## What to produce
Give back exactly the stretch of data below from the line holding "Task: estimate the PET-OMAD-S" through the line holding "Q: What does PBE give for S", both ends included, and leave the remaining lines out.

(Saved data entries)
------------------------------------------------------------------------

Calculated properties

Task: estimate the PET-OMat-S (machine-learned potential) result for PtNiRu2 (C2/m).
Answer: polycrystalline shear modulus in the Voigt-Reuss-Hill approximation 122.0 GPa, VRH Young's modulus 316.8 GPa, ν_VRH 0.298, isotropic aggregate V_P 5.512 km/s, v_t (polycrystal) 2.957 km/s and Debye temperature Θ_D from the average sound velocity 412.2 K

Task: estimate the MACE-MPA-0+D3(BJ) (machine-learned potential) result for ordered Mg0.5Zn0.5Se (R3m).
Answer: polycrystalline shear modulus in the Voigt-Reuss-Hill approximation 20.39 GPa, VRH Young's modulus 54.60 GPa, elastic constant C11 90.77 GPa, elastic constant C12 43.21 GPa, elastic constant C13 35.40 GPa and elastic constant C33 97.96 GPa

Task: estimate the PET-MAD-S 1.6 (machine-learned potential) result for ordered SnSSe0.25Te0.75 (R3m).
Answer: polycrystalline shear modulus in the Voigt-Reuss-Hill approximation 16.49 GPa, VRH Young's modulus 43.19 GPa, elastic constant C11 61.98 GPa, elastic constant C12 30.60 GPa, elastic constant C13 23.64 GPa and elastic constant C33 60.88 GPa

Task: estimate the r2SCAN result for Pb3SnTe4 (Cmmm).
Answer: polycrystalline shear modulus in the Voigt-Reuss-Hill approximation 27.23 GPa, VRH Young's modulus 67.31 GPa, ν_VRH 0.236, isotropic aggregate V_P 3.224 km/s and v_t (polycrystal) 1.896 km/s

Task: estimate the PET-OMat-S (machine-learned potential) result for WMo2CrN4 (P3m1).
Answer: polycrystalline shear modulus in the Voigt-Reuss-Hill approximation 182.0 GPa, VRH Young's modulus 452.9 GPa, elastic constant C11 501.3 GPa, elastic constant C12 178.1 GPa, elastic constant C13 155.1 GPa and elastic constant C33 699.1 GPa

Q: What does PET-OMat-S (machine-learned potential) give for ThInTe (P4/nmm) (constrained to the ThBiTe lattice)?
A: The polycrystalline shear modulus in the Voigt-Reuss-Hill approximation is 23.21 GPa, the VRH Young's modulus is 60.39 GPa, the elastic constant C11 is 76.26 GPa, the elastic constant C12 is 43.85 GPa, the elastic constant C13 is 38.50 GPa and the elastic constant C33 is 64.13 GPa.

Q: What does r2SCAN give for cubic perovskite ScLaO3 (Pm-3m) (constrained to the ScInO3 lattice)?
A: The polycrystalline shear modulus in the Voigt-Reuss-Hill approximation is 104.0 GPa, the VRH Young's modulus is 264.0 GPa, the elastic constant C11 is 388.8 GPa, the elastic constant C12 is 92.60 GPa and the elastic constant C44 is 81.75 GPa.

Q: What does EAM (force field) give for TiTaCo3Al3 (P-4m2)?
A: The polycrystalline shear modulus in the Voigt-Reuss-Hill approximation is 38.09 GPa, the VRH Young's modulus is 105.0 GPa, the elastic constant C11 is 159.7 GPa, the elastic constant C12 is 138.2 GPa, the elastic constant C13 is 134.0 GPa and the elastic constant C33 is 169.2 GPa.

Q: What does PET-OMat-S (machine-learned potential) give for HfWN2 (P3m1)?
A: The polycrystalline shear modulus in the Voigt-Reuss-Hill approximation is 34.92 GPa, the VRH Young's modulus is 99.20 GPa, the elastic constant C11 is 228.4 GPa, the elastic constant C12 is 159.3 GPa, the elastic constant C13 is 199.8 GPa and the elastic constant C33 is 416.0 GPa.

Task: estimate the PET-MAD-S 1.6 (machine-learned potential) result for SrMg2In (P4/mmm) (remark: doubtful: it relaxed to a cell whose proportions differ from the given one's by over 8%).
Answer: polycrystalline shear modulus in the Voigt-Reuss-Hill approximation 15.19 GPa, VRH Young's modulus 39.03 GPa, elastic constant C11 42.66 GPa, elastic constant C12 19.21 GPa, elastic constant C13 26.38 GPa and elastic constant C33 44.31 GPa

Task: estimate the PET-OMAD-S (machine-learned potential) result for NbSiC2 (P3m1) (38% unlike-species pairs, P3m1 ordering).
Answer: polycrystalline shear modulus in the Voigt-Reuss-Hill approximation 68.33 GPa, VRH Young's modulus 183.5 GPa, highest Gamma-point phonon wavenumber of the calculated cell 777.0 1/cm, total energy with respect to the P63mc-ordered phase -28.10 meV atom⁻¹, ν_VRH 0.343 and isotropic aggregate V_P 7.609 km/s

Q: What does PET-MAD-S 1.6 (machine-learned potential) give for ordered Sn0.5Ge0.25Si0.25 (P-4m2)?
A: The polycrystalline shear modulus in the Voigt-Reuss-Hill approximation is 24.38 GPa, the VRH Young's modulus is 63.58 GPa, the elastic constant C11 is 91.44 GPa, the elastic constant C12 is 28.10 GPa, the elastic constant C13 is 43.14 GPa and the elastic constant C33 is 74.99 GPa.

Q: What does PBEsol give for MnZn (Pm-3m) (remark: doubtful)?
A: The polycrystalline shear modulus in the Voigt-Reuss-Hill approximation is 52.67 GPa, the VRH Young's modulus is 140.7 GPa, the elastic constant C11 is 158.3 GPa and the ν_VRH is 0.336.

Experimentally, S (Fddd) has a Young's modulus of 19.5 GPa. Experimentally, S (orthorhombic, Fddd) has a shear modulus of 5.3 GPa (single crystal, 298 K, isotropic aggregate value).
Q: What does PBE give for S (P3_121) (remark: doubtful: it relaxed to a cell whose proportions differ from the given one's by over 8%)?
A: The polycrystalline shear modulus in the Voigt-Reuss-Hill approximation is 3.90 GPa, the VRH Young's modulus is 9.78 GPa, the elastic constant C11 is 2.33 GPa, the elastic constant C12 is 0.87 GPa and the elastic constant C13 is 1.39 GPa.

Q: What does SevenNet-0 (machine-learned potential) give for RbAg2I3 (Cmcm)?
A: The polycrystalline shear modulus in the Voigt-Reuss-Hill approximation is 3.24 GPa, the VRH Young's modulus is 8.61 GPa, the ν_VRH is 0.329, the isotropic aggregate V_P is 1.672 km/s, the v_t (polycrystal) is 0.844 km/s and the Debye temperature Θ_D from the average sound velocity is 81.40 K.

Task: estimate the PBE result for BiSb (Fm-3m).
Answer: polycrystalline shear modulus in the Voigt-Reuss-Hill approximation 26.72 GPa, VRH Young's modulus 68.32 GPa and relative total energy (P21/m phase taken as zero) 31.23 meV atom⁻¹

Q: What does PET-MAD-S 1.6 (machine-learned potential) give for W2MoS9 (Cmmm)?
A: The polycrystalline shear modulus in the Voigt-Reuss-Hill approximation is 37.72 GPa, the VRH Young's modulus is 97.55 GPa, the ν_VRH is 0.293, the isotropic aggregate V_P is 5.812 km/s, the v_t (polycrystal) is 3.145 km/s and the Debye temperature Θ_D from the average sound velocity is 347.1 K.

Q: What does PBE give for Cd2HgSTe2 (P3m1)?
A: The polycrystalline shear modulus in the Voigt-Reuss-Hill approximation is 13.03 GPa, the VRH Young's modulus is 35.08 GPa, the elastic constant C11 is 58.55 GPa, the elastic constant C12 is 29.15 GPa, the elastic constant C13 is 25.40 GPa and the elastic constant C33 is 65.20 GPa.

Task: estimate the PET-MAD-S 1.6 (machine-learned potential) result for Mg2ZnS2Se (Cm).
Answer: polycrystalline shear modulus in the Voigt-Reuss-Hill approximation 23.50 GPa, VRH Young's modulus 62.29 GPa, ν_VRH 0.325, isotropic aggregate V_P 5.382 km/s, v_t (polycrystal) 2.738 km/s and Debye temperature Θ_D from the average sound velocity 322.6 K

Q: What does SevenNet-l3i5 (machine-learned potential) give for Bi2CTe (Cm)?
A: The polycrystalline shear modulus in the Voigt-Reuss-Hill approximation is 23.12 GPa, the VRH Young's modulus is 59.91 GPa, the ν_VRH is 0.295, the isotropic aggregate V_P is 2.931 km/s, the v_t (polycrystal) is 1.579 km/s and the Debye temperature Θ_D from the average sound velocity is 179.6 K.

Q: What does PET-OMat-S (machine-learned potential) give for Pd2Si (I4/mmm) (remark: doubtful)?
A: The polycrystalline shear modulus in the Voigt-Reuss-Hill approximation is 34.63 GPa, the VRH Young's modulus is 96.76 GPa, the elastic constant C11 is 204.0 GPa, the elastic constant C12 is 125.6 GPa, the elastic constant C13 is 138.4 GPa and the elastic constant C33 is 195.6 GPa.

Task: estimate the SevenNet-l3i5 (machine-learned potential) result for YSi2NbO8 (I-4).
Answer: polycrystalline shear modulus in the Voigt-Reuss-Hill approximation 75.72 GPa, VRH Young's modulus 202.7 GPa, elastic constant C11 352.1 GPa, elastic constant C12 172.6 GPa, elastic constant C13 144.9 GPa and elastic constant C33 275.1 GPa

Task: estimate the MACE-MPA-0 (machine-learned potential) result for MnPtNi (P3m1) (remark: not the ground state).
Answer: polycrystalline shear modulus in the Voigt-Reuss-Hill approximation 64.54 GPa, VRH Young's modulus 169.5 GPa, elastic constant C11 227.4 GPa, elastic constant C12 100.5 GPa, elastic constant C13 108.5 GPa and elastic constant C33 276.9 GPa

Task: estimate the MACE-MPA-0 (machine-learned potential) result for Ni9In3C (P4/mmm).
Answer: polycrystalline shear modulus in the Voigt-Reuss-Hill approximation 67.94 GPa, VRH Young's modulus 178.0 GPa, elastic constant C11 247.7 GPa, elastic constant C12 112.5 GPa, elastic constant C13 122.0 GPa and elastic constant C33 199.9 GPa

When Se (P3221) is measured, the shear modulus is 6.6 GPa (trigonal gray, polycrystal), the Young's modulus is 24 GPa, the C11 is 18.7 GPa (hexagonal, single crystal, 300 K), the C12 is 7.3 GPa (trigonal, single crystal, 298 K) and the C13 is 26.2 GPa (hexagonal, single crystal, 300 K).
Task: estimate the r2SCAN result for trigonal Se (P3_221) (remark: doubtful: it relaxed to a cell whose proportions differ from the given one's by over 8%).
Answer: polycrystalline shear modulus in the Voigt-Reuss-Hill approximation 7.77 GPa, VRH Young's modulus 19.73 GPa, elastic constant C11 13.54 GPa, elastic constant C12 5.43 GPa and elastic constant C13 13.84 GPa

Task: estimate the SevenNet-0 (machine-learned potential) result for In6NP5 (C222).
Answer: polycrystalline shear modulus in the Voigt-Reuss-Hill approximation 22.94 GPa, VRH Young's modulus 60.80 GPa, ν_VRH 0.325, Vickers hardness predicted by an empirical model 3.464 GPa, isotropic aggregate V_P 4.261 km/s and v_t (polycrystal) 2.169 km/s

Q: What does PET-OMat-S (machine-learned potential) give for CoNiGeSi (P2_1)?
A: The polycrystalline shear modulus in the Voigt-Reuss-Hill approximation is 65.13 GPa and the VRH Young's modulus is 173.2 GPa.

Task: estimate the MACE-MPA-0 (machine-learned potential) result for YInN2 (P4/mmm).
Answer: polycrystalline shear modulus in the Voigt-Reuss-Hill approximation 91.48 GPa, VRH Young's modulus 227.6 GPa, elastic constant C11 304.4 GPa, elastic constant C12 67.97 GPa, elastic constant C13 88.39 GPa and elastic constant C33 240.1 GPa

Task: estimate the PBE result for Si3P4 (P6_3/m) (remark: doubtful).
Answer: polycrystalline shear modulus in the Voigt-Reuss-Hill approximation 28.87 GPa, VRH Young's modulus 76.87 GPa, elastic constant C11 110.8 GPa, elastic constant C12 64.53 GPa, elastic constant C13 47.75 GPa and elastic constant C33 142.5 GPa

Task: estimate the PET-OMat-S (machine-learned potential) result for GeFe2O4 (I-42m) (remark: not the ground state; doubtful: it relaxed to a cell whose proportions differ from the given one's by over 8%).
Answer: polycrystalline shear modulus in the Voigt-Reuss-Hill approximation 24.37 GPa, VRH Young's modulus 66.08 GPa, elastic constant C11 143.6 GPa, elastic constant C12 90.42 GPa, elastic constant C13 68.07 GPa and elastic constant C33 63.68 GPa

Task: estimate the MACE-MPA-0 (machine-learned potential) result for Pd2CoNi (P3m1).
Answer: polycrystalline shear modulus in the Voigt-Reuss-Hill approximation 60.70 GPa, VRH Young's modulus 162.2 GPa, elastic constant C11 262.9 GPa, elastic constant C12 143.9 GPa, elastic constant C13 101.0 GPa and elastic constant C33 269.2 GPa

Q: What does PET-OMat-S (machine-learned potential) give for ZrTi2PtSi4 (Pm)?
A: The polycrystalline shear modulus in the Voigt-Reuss-Hill approximation is 52.28 GPa and the VRH Young's modulus is 136.9 GPa.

------------------------------------------------------------------------

## Task output
Task: estimate the PET-OMAD-S (machine-learned potential) result for NbSiC2 (P3m1) (38% unlike-species pairs, P3m1 ordering).
Answer: polycrystalline shear modulus in the Voigt-Reuss-Hill approximation 68.33 GPa, VRH Young's modulus 183.5 GPa, highest Gamma-point phonon wavenumber of the calculated cell 777.0 1/cm, total energy with respect to the P63mc-ordered phase -28.10 meV atom⁻¹, ν_VRH 0.343 and isotropic aggregate V_P 7.609 km/s

Q: What does PET-MAD-S 1.6 (machine-learned potential) give for ordered Sn0.5Ge0.25Si0.25 (P-4m2)?
A: The polycrystalline shear modulus in the Voigt-Reuss-Hill approximation is 24.38 GPa, the VRH Young's modulus is 63.58 GPa, the elastic constant C11 is 91.44 GPa, the elastic constant C12 is 28.10 GPa, the elastic constant C13 is 43.14 GPa and the elastic constant C33 is 74.99 GPa.

Q: What does PBEsol give for MnZn (Pm-3m) (remark: doubtful)?
A: The polycrystalline shear modulus in the Voigt-Reuss-Hill approximation is 52.67 GPa, the VRH Young's modulus is 140.7 GPa, the elastic constant C11 is 158.3 GPa and the ν_VRH is 0.336.

Experimentally, S (Fddd) has a Young's modulus of 19.5 GPa. Experimentally, S (orthorhombic, Fddd) has a shear modulus of 5.3 GPa (single crystal, 298 K, isotropic aggregate value).
Q: What does PBE give for S (P3_121) (remark: doubtful: it relaxed to a cell whose proportions differ from the given one's by over 8%)?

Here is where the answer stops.